[What is required] Scan the records for the string "disulfide", then copy each line that has it.

[Information supplied]
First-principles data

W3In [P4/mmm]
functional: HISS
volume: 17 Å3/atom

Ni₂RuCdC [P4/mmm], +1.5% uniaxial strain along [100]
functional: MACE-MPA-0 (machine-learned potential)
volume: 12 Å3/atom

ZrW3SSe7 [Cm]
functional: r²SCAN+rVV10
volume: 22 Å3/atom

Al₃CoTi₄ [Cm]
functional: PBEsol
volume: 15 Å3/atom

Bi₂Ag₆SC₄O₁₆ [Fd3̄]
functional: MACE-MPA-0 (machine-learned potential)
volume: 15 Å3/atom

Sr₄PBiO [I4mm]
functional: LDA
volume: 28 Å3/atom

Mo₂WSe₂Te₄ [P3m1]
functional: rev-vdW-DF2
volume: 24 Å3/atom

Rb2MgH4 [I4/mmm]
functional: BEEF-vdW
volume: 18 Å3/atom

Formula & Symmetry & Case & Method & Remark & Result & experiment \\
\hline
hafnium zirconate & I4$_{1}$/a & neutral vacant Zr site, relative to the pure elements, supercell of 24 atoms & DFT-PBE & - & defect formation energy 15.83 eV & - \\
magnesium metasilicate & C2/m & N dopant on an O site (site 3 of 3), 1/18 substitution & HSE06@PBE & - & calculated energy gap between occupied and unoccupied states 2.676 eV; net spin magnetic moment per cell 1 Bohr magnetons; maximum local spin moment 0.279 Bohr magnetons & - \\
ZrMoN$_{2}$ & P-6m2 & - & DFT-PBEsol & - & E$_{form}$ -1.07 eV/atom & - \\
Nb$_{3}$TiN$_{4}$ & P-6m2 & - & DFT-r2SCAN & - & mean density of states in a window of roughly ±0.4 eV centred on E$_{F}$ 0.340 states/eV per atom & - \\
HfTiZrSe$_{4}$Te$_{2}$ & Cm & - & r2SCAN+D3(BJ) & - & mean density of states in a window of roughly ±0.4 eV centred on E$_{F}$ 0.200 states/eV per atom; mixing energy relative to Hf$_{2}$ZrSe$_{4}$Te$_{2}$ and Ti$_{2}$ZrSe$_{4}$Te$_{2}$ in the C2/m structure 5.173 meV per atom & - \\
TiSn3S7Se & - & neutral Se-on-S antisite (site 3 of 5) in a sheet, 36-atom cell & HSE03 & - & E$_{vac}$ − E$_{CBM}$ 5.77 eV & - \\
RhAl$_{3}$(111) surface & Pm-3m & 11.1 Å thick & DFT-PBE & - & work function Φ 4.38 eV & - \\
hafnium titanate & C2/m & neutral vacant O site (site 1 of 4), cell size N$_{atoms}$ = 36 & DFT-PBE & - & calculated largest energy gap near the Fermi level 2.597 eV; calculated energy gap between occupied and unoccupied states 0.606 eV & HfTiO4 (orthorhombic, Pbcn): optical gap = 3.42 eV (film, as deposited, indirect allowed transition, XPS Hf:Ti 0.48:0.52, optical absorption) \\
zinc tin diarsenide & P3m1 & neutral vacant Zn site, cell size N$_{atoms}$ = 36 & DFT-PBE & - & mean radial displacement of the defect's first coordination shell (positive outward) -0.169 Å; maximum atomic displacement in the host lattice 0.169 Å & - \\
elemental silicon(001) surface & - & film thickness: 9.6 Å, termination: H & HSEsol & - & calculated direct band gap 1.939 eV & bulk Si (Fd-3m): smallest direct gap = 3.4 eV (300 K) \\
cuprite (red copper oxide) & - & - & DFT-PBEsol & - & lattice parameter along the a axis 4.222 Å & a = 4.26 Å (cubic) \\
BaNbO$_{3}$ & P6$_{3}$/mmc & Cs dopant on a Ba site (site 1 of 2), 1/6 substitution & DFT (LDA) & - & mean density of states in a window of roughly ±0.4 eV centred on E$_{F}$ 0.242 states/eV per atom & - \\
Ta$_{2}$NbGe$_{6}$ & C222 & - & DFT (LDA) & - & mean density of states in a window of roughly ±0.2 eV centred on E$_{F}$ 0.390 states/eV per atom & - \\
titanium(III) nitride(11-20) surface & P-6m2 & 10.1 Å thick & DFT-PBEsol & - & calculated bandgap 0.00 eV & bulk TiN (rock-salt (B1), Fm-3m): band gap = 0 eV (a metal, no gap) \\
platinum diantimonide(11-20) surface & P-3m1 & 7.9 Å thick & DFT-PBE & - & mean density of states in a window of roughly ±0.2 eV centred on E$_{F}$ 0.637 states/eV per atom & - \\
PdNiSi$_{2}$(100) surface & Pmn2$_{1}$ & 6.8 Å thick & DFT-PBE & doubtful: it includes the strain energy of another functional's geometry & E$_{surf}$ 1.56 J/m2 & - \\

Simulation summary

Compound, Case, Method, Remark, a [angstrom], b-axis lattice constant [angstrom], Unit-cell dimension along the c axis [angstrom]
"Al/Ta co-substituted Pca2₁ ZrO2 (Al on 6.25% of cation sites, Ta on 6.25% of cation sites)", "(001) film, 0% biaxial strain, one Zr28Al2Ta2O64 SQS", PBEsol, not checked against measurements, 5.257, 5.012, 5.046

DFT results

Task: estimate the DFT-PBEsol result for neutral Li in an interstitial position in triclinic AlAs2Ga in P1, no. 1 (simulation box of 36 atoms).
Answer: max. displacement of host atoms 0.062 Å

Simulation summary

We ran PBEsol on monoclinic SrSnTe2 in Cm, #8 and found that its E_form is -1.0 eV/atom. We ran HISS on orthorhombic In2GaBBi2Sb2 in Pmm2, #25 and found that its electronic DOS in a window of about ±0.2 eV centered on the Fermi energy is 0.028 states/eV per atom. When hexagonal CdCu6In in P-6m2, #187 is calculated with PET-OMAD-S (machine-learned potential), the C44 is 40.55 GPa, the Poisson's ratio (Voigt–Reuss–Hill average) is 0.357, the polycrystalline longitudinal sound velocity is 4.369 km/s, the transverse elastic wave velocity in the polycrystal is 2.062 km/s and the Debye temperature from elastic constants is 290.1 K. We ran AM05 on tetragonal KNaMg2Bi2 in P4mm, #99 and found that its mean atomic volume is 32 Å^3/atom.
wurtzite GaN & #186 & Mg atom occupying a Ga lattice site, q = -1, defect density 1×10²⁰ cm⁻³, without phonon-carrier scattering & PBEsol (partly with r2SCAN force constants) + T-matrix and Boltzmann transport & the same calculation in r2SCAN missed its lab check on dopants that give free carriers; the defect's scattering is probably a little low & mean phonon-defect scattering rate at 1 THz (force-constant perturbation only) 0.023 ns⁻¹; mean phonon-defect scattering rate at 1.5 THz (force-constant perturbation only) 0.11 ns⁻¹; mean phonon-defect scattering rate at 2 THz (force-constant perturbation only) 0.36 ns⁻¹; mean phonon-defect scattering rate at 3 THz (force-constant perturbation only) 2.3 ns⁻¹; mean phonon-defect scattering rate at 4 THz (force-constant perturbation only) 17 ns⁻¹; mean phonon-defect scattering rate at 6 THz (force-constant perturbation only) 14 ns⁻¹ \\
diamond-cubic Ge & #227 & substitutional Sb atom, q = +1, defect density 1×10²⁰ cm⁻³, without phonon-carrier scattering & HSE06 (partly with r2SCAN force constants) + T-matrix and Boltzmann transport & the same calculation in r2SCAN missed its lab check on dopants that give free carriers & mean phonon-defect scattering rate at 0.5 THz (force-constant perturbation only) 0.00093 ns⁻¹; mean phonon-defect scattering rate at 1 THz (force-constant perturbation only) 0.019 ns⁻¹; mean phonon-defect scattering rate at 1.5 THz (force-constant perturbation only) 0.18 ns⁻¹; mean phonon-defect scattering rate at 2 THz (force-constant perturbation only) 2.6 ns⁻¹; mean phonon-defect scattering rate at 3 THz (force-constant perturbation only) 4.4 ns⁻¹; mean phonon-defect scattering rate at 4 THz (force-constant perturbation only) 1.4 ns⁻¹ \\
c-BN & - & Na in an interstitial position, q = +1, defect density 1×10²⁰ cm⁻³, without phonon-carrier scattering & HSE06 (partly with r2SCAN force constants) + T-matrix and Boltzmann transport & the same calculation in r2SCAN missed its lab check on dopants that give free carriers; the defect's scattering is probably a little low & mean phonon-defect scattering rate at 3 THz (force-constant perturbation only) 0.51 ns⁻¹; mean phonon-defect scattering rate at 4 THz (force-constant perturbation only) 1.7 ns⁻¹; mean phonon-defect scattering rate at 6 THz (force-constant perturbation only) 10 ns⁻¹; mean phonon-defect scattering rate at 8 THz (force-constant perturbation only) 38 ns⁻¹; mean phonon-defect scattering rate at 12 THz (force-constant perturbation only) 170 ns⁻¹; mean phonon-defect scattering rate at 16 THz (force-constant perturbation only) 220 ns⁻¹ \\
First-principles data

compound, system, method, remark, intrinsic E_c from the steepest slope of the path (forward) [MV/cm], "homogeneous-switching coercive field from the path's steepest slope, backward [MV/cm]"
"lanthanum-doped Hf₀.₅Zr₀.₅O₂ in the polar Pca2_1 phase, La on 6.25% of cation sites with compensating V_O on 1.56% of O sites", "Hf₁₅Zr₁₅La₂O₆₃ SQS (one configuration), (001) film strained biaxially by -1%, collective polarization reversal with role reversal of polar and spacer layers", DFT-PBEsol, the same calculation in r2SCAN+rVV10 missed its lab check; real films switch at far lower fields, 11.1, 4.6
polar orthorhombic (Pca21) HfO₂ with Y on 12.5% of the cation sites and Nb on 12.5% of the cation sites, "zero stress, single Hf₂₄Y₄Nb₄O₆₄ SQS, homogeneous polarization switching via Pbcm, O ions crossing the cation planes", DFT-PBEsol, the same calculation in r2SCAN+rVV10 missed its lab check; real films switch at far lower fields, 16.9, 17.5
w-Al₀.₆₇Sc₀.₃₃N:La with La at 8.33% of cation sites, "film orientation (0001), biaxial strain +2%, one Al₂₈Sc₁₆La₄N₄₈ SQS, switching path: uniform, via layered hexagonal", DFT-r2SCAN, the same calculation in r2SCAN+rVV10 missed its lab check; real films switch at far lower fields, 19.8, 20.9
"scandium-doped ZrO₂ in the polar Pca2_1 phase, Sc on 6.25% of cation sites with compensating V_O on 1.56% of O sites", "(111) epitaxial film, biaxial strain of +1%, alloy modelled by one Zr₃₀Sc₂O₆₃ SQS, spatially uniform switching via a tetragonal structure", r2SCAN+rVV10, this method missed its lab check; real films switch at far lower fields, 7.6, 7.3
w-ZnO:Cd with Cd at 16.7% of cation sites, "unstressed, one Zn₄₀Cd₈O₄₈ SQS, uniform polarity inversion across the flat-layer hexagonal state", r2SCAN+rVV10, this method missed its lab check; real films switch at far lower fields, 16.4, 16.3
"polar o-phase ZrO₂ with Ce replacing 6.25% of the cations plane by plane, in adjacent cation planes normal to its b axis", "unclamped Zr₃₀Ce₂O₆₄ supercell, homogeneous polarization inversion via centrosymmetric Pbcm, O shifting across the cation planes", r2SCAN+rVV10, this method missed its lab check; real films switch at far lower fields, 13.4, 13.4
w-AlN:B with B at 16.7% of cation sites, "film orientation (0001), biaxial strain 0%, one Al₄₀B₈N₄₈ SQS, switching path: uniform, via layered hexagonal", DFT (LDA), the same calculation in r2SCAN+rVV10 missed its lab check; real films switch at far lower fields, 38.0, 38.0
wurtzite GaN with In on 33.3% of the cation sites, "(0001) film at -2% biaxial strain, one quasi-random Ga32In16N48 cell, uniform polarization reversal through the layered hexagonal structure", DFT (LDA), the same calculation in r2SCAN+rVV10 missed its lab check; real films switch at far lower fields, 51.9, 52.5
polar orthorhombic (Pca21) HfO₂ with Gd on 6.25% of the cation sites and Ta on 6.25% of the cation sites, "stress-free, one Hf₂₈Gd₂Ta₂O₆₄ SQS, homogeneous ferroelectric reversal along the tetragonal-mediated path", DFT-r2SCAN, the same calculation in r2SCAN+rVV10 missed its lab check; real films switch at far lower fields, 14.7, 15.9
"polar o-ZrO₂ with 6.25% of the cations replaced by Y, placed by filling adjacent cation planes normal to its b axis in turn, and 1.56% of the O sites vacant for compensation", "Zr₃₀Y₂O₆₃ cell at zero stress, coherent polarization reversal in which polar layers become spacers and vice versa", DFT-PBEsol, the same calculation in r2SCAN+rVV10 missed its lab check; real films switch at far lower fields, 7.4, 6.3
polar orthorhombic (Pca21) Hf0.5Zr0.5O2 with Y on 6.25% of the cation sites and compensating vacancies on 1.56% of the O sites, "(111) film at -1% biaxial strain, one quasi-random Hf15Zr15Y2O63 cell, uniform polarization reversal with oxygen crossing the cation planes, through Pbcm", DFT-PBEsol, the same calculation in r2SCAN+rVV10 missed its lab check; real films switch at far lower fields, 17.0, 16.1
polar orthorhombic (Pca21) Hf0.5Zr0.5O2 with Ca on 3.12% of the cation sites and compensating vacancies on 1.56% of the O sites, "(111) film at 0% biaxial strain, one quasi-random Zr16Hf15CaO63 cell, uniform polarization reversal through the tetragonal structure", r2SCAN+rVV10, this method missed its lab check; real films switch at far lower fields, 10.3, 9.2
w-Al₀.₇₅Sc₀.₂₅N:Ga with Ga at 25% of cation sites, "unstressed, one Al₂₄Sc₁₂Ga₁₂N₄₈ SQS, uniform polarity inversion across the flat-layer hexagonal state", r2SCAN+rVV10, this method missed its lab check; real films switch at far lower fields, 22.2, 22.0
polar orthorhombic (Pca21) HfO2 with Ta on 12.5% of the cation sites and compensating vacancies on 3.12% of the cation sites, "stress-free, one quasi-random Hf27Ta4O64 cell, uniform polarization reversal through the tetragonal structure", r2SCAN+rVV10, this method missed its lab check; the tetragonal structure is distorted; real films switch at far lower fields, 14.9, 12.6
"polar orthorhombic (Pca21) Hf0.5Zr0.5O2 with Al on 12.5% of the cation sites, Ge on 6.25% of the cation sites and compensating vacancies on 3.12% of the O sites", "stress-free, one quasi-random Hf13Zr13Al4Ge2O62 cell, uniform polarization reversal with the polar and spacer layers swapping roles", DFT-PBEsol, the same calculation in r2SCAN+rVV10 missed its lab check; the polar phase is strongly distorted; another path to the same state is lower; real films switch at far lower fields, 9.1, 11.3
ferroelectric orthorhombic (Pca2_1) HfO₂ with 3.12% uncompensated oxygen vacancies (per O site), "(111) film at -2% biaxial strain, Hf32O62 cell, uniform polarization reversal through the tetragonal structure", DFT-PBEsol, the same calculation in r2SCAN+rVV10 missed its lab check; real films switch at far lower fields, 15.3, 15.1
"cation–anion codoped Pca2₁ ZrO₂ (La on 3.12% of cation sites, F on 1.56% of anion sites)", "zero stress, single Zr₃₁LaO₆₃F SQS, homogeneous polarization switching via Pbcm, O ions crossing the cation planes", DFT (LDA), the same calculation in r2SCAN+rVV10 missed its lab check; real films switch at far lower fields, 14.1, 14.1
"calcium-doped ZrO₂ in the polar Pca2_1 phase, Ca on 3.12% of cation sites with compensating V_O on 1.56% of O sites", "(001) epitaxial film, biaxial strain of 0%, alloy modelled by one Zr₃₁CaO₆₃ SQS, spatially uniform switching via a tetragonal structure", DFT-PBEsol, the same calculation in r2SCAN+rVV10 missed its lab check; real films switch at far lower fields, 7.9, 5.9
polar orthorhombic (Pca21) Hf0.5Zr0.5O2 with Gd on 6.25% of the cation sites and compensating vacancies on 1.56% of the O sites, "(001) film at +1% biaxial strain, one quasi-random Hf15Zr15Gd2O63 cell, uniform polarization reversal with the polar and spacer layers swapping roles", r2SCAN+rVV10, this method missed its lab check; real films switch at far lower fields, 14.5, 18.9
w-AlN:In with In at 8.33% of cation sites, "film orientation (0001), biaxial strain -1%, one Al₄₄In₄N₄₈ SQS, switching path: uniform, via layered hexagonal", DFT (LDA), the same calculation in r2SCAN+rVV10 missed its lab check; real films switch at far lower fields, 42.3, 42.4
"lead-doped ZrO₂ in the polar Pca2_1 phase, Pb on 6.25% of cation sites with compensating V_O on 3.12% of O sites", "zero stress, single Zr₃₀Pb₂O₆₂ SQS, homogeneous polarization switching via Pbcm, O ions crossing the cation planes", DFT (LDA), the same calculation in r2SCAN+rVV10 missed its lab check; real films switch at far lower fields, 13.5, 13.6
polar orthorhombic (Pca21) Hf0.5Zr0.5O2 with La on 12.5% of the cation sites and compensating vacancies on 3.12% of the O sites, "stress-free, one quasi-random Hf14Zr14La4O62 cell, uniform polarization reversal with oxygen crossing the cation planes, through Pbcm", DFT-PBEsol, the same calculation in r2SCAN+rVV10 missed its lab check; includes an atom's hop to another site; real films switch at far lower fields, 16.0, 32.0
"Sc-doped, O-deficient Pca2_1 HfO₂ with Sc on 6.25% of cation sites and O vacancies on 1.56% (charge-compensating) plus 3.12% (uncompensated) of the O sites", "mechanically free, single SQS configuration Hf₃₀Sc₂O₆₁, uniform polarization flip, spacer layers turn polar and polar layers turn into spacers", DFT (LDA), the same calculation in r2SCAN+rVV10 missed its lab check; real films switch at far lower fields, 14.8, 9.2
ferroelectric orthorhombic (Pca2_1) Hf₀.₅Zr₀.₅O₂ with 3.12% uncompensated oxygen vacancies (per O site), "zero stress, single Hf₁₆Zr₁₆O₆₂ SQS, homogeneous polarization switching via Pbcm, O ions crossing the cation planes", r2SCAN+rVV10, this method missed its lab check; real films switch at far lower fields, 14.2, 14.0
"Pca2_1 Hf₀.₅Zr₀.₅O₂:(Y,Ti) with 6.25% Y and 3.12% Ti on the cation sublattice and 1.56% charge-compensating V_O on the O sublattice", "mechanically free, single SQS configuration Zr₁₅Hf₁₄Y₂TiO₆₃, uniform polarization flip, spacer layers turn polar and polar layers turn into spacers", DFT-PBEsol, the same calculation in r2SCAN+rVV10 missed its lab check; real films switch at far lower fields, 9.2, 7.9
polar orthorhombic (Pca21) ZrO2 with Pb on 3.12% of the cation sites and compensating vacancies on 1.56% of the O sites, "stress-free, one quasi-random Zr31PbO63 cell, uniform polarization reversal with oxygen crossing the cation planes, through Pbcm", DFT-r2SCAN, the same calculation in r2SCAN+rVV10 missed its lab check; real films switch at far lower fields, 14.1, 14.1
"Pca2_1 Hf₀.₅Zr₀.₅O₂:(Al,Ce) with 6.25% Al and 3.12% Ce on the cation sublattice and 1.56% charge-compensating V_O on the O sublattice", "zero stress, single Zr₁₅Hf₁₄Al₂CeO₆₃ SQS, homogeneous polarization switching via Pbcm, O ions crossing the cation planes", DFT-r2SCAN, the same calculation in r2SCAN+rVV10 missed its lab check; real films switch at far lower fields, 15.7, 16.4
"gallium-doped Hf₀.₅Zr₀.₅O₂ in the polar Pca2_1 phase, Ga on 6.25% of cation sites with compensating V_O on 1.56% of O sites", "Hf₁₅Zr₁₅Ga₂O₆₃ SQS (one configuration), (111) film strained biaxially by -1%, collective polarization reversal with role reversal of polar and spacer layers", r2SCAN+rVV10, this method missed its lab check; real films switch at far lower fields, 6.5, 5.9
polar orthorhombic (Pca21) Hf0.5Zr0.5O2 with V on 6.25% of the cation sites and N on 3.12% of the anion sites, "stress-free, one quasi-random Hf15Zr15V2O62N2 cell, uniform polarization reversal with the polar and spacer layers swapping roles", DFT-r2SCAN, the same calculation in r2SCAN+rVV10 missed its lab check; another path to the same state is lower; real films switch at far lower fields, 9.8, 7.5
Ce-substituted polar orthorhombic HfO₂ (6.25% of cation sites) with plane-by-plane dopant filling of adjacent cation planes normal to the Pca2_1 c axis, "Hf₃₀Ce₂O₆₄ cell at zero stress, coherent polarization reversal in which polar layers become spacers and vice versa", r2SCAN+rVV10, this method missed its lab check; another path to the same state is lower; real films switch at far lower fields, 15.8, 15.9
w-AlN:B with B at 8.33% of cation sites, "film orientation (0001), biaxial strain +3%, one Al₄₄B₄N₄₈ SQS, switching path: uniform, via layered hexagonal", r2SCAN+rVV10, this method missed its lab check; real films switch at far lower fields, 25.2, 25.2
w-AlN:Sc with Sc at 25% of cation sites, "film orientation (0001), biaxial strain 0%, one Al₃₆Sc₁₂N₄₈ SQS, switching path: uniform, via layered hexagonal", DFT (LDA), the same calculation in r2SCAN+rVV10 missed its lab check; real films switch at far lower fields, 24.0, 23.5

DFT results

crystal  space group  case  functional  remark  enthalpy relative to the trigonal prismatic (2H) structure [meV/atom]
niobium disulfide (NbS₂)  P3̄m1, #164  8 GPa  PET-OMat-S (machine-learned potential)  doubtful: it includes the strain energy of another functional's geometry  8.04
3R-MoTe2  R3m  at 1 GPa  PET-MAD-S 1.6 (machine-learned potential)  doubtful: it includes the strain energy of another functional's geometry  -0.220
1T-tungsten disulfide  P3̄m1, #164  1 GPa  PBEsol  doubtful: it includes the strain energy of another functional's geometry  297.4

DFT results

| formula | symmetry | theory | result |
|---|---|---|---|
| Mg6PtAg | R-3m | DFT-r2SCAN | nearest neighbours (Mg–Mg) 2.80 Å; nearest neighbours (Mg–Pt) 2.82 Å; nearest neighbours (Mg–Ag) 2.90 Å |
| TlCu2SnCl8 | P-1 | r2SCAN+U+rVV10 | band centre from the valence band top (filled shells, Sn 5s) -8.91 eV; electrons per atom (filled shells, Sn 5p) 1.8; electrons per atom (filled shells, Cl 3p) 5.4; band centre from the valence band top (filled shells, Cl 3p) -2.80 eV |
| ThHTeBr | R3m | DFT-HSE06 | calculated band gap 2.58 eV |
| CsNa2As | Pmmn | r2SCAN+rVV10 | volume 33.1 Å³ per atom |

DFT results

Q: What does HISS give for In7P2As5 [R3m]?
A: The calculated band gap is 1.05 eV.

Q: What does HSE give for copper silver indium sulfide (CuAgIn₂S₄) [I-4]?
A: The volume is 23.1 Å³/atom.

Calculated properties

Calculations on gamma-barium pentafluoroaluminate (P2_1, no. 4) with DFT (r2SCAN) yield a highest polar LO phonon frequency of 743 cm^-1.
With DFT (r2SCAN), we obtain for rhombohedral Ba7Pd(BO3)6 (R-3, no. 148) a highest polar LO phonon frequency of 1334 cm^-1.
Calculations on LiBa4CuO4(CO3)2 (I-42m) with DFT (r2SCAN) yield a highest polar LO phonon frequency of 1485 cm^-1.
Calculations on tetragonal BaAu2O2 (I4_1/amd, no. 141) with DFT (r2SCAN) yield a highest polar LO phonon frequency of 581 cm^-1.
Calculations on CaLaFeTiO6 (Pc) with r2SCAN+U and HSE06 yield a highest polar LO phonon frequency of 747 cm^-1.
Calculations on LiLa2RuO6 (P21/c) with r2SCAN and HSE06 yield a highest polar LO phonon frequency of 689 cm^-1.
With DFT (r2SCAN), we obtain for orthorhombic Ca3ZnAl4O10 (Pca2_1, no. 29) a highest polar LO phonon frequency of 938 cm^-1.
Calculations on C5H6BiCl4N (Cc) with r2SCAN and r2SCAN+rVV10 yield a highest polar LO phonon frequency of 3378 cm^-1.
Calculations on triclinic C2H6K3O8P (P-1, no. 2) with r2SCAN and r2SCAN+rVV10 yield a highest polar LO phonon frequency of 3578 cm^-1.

[Solution for this task]
niobium disulfide (NbS₂)  P3̄m1, #164  8 GPa  PET-OMat-S (machine-learned potential)  doubtful: it includes the strain energy of another functional's geometry  8.04
1T-tungsten disulfide  P3̄m1, #164  1 GPa  PBEsol  doubtful: it includes the strain energy of another functional's geometry  297.4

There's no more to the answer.